■ **WORK ORDER**:
Return a copy of every line in the data below that contains "model".
○ ○ ○ ○ ○
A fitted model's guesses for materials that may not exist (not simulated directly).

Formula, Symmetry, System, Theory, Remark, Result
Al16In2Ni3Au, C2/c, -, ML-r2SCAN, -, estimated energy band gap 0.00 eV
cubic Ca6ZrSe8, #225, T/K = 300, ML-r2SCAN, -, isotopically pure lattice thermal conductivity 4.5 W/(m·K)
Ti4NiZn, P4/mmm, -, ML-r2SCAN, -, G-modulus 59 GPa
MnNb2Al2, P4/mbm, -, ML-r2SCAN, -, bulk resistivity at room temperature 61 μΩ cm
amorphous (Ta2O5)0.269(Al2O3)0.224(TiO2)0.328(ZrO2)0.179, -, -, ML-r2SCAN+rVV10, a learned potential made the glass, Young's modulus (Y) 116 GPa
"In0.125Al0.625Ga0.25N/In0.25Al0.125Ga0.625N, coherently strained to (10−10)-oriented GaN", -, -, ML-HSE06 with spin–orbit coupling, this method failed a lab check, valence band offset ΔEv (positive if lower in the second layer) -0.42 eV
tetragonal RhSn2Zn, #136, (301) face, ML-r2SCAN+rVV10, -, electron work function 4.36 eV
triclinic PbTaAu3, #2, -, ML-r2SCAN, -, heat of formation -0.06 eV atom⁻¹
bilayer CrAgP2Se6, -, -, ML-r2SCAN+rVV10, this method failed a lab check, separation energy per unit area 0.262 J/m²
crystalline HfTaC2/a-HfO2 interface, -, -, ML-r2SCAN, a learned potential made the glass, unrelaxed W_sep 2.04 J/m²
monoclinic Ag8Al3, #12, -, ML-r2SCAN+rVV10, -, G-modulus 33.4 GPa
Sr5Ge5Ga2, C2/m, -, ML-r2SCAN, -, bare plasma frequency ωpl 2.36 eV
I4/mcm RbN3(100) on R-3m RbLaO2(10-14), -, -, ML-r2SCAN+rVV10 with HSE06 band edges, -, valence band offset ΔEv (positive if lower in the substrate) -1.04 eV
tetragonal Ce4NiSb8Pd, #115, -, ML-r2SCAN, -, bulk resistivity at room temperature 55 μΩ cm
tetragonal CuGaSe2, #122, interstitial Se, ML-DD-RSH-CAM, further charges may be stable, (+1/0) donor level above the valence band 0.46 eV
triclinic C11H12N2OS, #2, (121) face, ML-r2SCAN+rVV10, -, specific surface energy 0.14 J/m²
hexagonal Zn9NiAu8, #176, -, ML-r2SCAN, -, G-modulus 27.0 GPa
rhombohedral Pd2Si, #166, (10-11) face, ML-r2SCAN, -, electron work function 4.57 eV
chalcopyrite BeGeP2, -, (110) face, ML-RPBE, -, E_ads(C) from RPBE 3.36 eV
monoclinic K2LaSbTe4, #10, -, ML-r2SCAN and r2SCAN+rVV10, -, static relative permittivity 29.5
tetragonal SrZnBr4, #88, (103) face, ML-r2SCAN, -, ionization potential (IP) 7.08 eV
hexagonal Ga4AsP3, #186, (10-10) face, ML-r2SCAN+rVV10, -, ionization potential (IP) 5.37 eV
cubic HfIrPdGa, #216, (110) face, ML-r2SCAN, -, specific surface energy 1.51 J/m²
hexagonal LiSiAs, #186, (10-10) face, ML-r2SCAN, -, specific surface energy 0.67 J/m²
○ ○ ○ ○ ○
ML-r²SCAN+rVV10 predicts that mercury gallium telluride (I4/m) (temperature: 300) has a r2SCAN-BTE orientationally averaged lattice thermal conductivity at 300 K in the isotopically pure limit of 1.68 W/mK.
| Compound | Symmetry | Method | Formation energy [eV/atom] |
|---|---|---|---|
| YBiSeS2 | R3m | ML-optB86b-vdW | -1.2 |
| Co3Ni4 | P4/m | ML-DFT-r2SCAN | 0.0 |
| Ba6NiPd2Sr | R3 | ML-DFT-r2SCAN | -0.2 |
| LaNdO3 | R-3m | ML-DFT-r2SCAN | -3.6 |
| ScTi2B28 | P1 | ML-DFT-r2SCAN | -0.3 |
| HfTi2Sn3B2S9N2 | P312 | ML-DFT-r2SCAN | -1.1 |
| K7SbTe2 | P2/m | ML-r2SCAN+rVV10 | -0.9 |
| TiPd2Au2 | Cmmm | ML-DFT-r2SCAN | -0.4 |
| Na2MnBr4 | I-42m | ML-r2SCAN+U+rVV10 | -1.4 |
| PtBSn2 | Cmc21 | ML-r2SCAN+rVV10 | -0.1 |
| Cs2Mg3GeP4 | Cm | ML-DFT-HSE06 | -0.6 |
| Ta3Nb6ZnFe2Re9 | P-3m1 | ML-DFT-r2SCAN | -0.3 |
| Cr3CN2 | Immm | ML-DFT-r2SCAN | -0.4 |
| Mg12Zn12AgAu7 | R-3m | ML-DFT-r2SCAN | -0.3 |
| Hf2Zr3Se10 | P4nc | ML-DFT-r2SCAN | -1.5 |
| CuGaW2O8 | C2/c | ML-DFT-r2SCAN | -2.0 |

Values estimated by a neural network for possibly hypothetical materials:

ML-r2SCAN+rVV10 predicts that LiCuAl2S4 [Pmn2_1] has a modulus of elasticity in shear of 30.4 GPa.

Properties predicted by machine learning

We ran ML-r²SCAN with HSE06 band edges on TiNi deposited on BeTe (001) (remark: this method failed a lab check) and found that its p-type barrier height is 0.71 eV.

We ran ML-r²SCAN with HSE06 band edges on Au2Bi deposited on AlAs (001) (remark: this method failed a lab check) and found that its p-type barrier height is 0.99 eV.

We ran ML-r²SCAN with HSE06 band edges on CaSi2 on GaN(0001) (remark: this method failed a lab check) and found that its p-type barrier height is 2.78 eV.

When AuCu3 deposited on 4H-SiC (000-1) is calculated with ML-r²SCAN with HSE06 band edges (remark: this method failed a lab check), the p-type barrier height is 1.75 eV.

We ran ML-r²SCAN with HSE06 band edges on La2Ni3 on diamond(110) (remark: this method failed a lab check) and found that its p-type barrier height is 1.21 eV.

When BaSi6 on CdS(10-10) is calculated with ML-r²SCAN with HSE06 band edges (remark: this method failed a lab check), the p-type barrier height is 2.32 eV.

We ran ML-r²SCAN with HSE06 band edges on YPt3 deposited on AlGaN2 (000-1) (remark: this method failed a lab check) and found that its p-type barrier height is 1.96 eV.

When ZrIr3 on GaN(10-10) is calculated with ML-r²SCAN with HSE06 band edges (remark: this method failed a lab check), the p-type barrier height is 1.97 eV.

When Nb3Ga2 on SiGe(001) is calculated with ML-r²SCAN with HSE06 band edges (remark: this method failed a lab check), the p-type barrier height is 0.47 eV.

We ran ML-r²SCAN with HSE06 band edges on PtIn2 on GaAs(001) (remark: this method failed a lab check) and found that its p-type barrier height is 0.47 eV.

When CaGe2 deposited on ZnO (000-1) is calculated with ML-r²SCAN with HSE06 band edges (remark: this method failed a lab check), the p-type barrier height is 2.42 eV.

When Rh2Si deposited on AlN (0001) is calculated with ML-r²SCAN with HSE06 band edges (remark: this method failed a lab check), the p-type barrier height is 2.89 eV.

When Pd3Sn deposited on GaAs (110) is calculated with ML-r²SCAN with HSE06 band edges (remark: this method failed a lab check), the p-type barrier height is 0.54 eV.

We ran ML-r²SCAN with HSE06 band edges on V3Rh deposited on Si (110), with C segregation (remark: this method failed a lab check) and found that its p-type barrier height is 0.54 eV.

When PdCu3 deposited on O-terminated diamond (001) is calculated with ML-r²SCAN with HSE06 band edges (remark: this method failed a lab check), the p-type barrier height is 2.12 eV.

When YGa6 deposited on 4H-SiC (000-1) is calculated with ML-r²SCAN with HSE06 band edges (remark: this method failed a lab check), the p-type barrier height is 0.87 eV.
○ ○ ○ ○ ○
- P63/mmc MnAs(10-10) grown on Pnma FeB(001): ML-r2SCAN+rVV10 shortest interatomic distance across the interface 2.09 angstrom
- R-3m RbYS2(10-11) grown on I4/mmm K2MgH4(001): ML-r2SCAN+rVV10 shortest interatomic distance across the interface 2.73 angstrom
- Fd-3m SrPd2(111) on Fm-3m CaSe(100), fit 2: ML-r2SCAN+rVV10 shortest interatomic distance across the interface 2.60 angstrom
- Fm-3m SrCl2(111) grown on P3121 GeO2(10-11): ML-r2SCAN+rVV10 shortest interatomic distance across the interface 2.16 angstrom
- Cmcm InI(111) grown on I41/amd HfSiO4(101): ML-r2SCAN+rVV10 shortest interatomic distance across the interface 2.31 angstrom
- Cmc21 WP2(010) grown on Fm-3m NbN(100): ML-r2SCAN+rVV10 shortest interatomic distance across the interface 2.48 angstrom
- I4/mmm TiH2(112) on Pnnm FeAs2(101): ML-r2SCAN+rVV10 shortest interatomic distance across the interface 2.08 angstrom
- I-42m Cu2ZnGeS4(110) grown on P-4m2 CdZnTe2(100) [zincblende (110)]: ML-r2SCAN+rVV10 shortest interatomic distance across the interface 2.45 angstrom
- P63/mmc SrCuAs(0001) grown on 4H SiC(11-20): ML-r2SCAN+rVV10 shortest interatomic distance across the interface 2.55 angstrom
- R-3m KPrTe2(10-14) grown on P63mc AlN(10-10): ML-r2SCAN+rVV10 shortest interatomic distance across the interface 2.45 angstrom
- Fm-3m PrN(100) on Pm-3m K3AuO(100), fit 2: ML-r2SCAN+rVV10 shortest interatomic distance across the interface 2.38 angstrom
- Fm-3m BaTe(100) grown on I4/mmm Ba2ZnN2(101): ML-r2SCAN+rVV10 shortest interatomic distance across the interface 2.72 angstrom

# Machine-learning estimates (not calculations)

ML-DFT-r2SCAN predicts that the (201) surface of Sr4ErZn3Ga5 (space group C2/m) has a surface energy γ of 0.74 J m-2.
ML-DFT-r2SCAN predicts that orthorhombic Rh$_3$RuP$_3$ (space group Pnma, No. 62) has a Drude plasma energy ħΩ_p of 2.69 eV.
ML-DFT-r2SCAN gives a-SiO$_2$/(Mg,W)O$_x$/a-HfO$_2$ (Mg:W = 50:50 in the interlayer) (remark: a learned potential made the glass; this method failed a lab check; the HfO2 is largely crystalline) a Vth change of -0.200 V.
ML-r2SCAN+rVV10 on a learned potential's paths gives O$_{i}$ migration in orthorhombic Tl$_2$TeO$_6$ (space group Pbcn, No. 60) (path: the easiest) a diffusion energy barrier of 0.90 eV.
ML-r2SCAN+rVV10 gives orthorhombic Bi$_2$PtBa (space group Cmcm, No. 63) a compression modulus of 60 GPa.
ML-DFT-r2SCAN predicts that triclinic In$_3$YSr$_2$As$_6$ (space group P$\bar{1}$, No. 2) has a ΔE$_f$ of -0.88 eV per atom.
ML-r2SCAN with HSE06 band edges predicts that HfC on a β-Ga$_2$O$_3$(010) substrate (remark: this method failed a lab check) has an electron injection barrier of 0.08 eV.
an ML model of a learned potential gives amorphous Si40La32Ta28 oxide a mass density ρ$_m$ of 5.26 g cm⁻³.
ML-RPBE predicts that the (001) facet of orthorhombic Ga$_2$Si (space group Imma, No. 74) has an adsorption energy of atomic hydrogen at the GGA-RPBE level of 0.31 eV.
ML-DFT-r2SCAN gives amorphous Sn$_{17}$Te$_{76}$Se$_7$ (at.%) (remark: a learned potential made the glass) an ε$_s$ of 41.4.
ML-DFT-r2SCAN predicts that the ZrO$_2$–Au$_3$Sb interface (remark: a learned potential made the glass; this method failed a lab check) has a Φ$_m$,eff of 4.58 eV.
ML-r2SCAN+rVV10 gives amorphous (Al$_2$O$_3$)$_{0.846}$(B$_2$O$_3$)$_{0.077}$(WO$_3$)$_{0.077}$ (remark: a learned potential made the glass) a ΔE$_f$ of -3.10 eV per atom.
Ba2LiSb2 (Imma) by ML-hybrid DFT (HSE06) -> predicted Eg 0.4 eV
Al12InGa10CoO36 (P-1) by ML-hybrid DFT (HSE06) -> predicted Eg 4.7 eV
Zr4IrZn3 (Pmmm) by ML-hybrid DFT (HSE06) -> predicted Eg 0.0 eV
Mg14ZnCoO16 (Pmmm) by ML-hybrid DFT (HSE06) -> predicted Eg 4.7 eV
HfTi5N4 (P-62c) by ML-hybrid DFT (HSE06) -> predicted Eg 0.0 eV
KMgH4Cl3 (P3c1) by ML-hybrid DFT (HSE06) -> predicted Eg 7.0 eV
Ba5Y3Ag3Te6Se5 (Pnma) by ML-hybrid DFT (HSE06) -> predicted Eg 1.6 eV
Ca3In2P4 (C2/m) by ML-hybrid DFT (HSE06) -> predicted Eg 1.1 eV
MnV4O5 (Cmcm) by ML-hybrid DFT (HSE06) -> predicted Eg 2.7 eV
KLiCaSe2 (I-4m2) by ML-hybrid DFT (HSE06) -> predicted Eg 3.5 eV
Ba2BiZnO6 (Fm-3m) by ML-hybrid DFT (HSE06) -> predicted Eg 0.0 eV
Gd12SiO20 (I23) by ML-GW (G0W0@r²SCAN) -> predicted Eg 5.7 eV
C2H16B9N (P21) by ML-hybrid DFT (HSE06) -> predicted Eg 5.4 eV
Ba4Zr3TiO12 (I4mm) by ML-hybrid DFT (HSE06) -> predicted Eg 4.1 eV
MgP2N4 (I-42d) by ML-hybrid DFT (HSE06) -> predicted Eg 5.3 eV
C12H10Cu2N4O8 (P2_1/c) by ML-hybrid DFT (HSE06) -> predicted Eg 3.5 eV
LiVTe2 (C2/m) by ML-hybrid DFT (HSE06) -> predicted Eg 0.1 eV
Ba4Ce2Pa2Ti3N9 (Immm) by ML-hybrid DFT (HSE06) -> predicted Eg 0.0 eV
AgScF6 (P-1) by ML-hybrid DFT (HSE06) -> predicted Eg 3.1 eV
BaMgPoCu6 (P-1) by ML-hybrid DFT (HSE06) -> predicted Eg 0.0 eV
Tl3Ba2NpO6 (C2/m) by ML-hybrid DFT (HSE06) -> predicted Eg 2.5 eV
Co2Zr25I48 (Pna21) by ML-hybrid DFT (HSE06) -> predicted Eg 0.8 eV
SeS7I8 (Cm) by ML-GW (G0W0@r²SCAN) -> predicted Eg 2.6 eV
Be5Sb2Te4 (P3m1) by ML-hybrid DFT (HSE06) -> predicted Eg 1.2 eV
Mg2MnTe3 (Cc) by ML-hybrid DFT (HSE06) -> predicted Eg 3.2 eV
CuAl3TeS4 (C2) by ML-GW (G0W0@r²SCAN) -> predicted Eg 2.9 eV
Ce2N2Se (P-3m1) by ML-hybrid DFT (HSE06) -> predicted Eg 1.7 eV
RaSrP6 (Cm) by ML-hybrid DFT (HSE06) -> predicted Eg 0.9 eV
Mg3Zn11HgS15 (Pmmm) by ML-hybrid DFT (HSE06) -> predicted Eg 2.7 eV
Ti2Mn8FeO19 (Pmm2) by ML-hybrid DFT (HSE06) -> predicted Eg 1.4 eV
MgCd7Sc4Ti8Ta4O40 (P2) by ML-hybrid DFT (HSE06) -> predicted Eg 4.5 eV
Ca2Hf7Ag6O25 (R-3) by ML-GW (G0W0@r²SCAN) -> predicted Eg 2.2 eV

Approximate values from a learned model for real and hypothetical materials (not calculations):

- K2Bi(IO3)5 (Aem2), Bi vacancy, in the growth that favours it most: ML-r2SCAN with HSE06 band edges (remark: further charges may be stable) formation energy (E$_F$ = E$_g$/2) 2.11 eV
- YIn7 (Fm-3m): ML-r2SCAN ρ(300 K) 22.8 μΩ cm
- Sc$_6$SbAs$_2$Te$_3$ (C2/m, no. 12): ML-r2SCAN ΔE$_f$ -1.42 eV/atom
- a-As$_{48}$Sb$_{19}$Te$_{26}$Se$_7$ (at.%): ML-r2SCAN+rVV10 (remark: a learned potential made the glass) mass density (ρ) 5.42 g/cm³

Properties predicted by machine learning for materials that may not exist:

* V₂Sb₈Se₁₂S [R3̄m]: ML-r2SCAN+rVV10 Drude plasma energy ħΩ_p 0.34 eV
○ ○ ○ ○ ○
■ **REPLY**:
A fitted model's guesses for materials that may not exist (not simulated directly).
an ML model of a learned potential gives amorphous Si40La32Ta28 oxide a mass density ρ$_m$ of 5.26 g cm⁻³.
Approximate values from a learned model for real and hypothetical materials (not calculations):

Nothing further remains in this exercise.